Go through the entries and copy every line that has the string "from" in it.

----------------

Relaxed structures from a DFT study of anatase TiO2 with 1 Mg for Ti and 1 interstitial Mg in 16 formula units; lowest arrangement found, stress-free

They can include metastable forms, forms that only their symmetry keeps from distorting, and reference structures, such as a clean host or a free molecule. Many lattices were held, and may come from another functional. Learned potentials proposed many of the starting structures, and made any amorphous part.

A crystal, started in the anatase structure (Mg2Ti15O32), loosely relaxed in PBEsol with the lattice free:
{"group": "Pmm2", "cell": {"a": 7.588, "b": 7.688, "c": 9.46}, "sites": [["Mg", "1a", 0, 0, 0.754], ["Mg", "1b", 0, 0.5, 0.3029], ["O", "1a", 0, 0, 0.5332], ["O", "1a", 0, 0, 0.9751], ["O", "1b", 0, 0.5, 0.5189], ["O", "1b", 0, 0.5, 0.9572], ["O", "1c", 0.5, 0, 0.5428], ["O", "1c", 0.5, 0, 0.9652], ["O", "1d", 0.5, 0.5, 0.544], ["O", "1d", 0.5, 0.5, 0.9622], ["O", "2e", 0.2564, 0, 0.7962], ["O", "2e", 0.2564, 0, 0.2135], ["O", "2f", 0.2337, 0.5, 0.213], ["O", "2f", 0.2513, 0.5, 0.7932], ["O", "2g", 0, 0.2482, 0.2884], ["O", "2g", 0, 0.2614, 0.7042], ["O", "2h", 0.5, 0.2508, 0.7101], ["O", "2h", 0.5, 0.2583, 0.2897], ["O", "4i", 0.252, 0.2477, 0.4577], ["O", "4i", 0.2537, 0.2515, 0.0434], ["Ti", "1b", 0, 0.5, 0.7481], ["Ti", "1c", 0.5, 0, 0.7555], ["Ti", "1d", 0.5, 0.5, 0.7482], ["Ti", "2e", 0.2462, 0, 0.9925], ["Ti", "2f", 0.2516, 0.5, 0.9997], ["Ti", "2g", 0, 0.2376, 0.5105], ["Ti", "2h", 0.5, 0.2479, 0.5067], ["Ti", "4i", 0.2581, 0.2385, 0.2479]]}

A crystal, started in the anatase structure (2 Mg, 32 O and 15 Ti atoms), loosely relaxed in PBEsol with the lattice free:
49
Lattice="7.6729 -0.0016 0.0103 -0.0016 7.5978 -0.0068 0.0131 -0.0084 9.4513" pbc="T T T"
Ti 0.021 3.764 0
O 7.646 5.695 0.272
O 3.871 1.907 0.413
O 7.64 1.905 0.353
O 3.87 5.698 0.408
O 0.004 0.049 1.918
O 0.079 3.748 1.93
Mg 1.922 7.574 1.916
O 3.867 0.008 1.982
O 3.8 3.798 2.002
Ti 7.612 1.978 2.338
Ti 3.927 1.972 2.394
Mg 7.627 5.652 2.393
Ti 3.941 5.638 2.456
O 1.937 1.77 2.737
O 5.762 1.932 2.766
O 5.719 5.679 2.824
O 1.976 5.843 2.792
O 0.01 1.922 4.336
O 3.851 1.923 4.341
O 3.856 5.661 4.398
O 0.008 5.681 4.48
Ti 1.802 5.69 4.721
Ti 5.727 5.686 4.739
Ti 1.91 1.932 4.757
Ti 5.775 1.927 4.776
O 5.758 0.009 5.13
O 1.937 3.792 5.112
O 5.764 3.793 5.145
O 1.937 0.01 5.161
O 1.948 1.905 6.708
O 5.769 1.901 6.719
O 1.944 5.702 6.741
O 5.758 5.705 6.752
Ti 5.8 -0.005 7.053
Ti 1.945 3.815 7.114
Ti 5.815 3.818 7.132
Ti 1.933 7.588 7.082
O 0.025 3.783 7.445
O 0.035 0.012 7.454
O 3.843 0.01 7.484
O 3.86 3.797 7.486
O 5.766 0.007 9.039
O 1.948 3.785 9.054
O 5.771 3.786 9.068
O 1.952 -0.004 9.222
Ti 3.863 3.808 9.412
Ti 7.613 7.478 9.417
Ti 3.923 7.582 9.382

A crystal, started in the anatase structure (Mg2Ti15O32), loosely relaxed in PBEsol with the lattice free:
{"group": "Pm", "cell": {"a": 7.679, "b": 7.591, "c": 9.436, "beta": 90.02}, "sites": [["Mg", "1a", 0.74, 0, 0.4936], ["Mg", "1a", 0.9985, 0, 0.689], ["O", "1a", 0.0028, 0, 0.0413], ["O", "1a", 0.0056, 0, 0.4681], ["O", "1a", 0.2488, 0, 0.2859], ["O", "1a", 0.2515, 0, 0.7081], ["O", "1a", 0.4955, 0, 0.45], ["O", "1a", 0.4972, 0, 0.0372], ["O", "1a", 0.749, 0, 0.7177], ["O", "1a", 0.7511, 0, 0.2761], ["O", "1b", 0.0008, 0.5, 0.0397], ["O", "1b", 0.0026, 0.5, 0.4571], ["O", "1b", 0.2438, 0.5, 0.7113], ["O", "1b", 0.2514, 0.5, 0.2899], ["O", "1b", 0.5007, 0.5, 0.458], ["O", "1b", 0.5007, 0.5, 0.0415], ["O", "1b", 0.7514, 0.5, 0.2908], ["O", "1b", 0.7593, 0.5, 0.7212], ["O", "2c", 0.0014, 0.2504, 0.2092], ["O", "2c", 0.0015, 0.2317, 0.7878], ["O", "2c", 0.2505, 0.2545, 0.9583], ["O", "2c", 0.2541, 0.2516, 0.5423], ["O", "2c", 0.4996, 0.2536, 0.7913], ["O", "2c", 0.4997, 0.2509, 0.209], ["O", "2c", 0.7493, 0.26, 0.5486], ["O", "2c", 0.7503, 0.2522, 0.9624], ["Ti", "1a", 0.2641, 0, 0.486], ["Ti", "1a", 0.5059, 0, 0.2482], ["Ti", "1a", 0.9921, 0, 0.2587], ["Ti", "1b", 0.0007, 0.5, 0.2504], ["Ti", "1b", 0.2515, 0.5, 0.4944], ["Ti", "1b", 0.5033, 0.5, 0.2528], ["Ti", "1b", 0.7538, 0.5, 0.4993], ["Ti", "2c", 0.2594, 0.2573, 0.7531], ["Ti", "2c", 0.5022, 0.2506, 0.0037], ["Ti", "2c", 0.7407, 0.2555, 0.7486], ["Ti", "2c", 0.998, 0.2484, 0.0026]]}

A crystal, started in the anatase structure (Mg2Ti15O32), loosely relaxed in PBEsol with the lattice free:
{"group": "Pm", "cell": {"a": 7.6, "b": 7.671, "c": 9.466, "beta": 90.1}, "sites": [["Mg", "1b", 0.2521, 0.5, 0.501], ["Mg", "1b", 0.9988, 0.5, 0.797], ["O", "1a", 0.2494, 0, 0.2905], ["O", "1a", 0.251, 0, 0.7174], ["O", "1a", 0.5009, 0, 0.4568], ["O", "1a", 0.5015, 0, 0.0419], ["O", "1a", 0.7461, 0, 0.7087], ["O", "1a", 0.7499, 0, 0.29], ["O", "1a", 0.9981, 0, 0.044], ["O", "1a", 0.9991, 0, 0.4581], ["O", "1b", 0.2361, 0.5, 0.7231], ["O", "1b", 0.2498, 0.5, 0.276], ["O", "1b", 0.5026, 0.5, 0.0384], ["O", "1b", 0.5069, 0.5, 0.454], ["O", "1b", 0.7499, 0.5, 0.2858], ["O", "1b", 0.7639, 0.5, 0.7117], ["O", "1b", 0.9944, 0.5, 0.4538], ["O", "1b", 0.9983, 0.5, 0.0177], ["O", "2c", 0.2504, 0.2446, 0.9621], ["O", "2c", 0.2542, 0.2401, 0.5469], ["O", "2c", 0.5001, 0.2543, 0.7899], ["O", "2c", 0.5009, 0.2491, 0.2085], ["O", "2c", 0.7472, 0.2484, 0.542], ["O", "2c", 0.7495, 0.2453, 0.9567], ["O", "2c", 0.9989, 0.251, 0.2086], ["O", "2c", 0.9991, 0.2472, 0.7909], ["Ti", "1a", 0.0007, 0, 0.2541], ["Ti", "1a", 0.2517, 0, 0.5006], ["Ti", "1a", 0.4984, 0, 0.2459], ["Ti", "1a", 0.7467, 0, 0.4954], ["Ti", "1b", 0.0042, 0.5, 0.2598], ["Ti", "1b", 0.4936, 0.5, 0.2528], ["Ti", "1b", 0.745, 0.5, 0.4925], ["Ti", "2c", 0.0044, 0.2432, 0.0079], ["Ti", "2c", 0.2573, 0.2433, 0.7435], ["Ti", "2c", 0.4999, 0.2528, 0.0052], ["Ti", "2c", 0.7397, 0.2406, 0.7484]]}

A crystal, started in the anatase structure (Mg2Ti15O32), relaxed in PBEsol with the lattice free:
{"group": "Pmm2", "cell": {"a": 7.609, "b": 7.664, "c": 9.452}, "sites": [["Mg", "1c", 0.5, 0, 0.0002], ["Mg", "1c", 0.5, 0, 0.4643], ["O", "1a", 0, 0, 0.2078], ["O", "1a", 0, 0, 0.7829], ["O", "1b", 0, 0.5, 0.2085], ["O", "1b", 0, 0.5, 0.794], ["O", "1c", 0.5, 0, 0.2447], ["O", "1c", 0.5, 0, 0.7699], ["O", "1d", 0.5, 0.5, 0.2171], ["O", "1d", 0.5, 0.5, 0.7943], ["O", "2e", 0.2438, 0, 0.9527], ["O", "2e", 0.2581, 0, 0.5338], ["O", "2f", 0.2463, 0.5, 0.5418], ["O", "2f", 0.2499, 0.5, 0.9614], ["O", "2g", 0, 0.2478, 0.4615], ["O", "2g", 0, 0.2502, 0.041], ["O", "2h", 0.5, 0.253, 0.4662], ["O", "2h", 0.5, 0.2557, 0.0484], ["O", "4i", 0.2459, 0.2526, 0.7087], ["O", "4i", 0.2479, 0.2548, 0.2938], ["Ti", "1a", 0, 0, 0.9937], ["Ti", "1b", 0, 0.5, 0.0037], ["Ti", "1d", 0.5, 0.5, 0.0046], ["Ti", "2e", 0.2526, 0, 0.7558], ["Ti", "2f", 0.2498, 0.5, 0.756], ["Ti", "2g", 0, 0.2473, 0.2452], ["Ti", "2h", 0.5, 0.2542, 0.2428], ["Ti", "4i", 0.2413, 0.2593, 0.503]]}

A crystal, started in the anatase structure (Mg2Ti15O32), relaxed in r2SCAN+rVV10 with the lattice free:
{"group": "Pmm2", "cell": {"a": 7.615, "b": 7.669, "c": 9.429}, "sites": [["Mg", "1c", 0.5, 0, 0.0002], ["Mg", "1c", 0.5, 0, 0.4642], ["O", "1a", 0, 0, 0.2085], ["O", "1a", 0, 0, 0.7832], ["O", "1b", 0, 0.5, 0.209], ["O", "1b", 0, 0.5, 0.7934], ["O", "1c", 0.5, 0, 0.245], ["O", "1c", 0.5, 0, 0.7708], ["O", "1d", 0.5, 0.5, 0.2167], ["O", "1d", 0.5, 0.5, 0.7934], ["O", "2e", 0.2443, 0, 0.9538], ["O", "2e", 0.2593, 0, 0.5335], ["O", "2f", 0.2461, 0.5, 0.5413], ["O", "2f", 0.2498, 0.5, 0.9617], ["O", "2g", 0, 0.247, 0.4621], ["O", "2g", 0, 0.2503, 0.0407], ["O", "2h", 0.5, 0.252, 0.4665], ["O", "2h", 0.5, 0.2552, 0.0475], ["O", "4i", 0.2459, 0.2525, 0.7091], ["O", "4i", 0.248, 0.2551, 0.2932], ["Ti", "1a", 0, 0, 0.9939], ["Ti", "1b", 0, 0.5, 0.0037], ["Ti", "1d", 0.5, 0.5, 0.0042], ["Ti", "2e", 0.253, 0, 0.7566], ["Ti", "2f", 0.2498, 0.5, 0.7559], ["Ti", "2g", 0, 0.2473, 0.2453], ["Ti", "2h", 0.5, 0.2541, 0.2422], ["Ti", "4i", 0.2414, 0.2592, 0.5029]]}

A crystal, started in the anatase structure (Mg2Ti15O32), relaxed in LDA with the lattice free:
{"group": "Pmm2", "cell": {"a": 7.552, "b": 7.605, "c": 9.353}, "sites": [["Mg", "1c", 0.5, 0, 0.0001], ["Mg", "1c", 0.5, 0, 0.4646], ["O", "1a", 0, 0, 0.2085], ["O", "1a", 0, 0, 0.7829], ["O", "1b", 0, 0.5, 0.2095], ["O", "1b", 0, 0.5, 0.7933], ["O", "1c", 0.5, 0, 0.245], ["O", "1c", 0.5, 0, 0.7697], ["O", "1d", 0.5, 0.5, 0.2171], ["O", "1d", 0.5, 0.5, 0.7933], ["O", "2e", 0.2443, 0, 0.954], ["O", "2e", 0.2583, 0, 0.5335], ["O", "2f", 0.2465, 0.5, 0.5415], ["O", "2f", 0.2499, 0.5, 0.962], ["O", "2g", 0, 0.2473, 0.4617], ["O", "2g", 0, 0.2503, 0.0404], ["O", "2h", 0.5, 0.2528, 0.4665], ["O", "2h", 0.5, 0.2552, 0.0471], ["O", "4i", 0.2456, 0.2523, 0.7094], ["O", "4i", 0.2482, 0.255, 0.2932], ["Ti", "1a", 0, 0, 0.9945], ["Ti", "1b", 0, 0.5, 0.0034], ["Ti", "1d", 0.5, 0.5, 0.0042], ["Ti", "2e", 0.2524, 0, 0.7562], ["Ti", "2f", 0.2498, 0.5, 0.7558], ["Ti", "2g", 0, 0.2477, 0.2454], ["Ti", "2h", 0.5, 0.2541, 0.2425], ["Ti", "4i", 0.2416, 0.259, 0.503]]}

----------------

▶ **Exercise output**
Relaxed structures from a DFT study of anatase TiO2 with 1 Mg for Ti and 1 interstitial Mg in 16 formula units; lowest arrangement found, stress-free
They can include metastable forms, forms that only their symmetry keeps from distorting, and reference structures, such as a clean host or a free molecule. Many lattices were held, and may come from another functional. Learned potentials proposed many of the starting structures, and made any amorphous part.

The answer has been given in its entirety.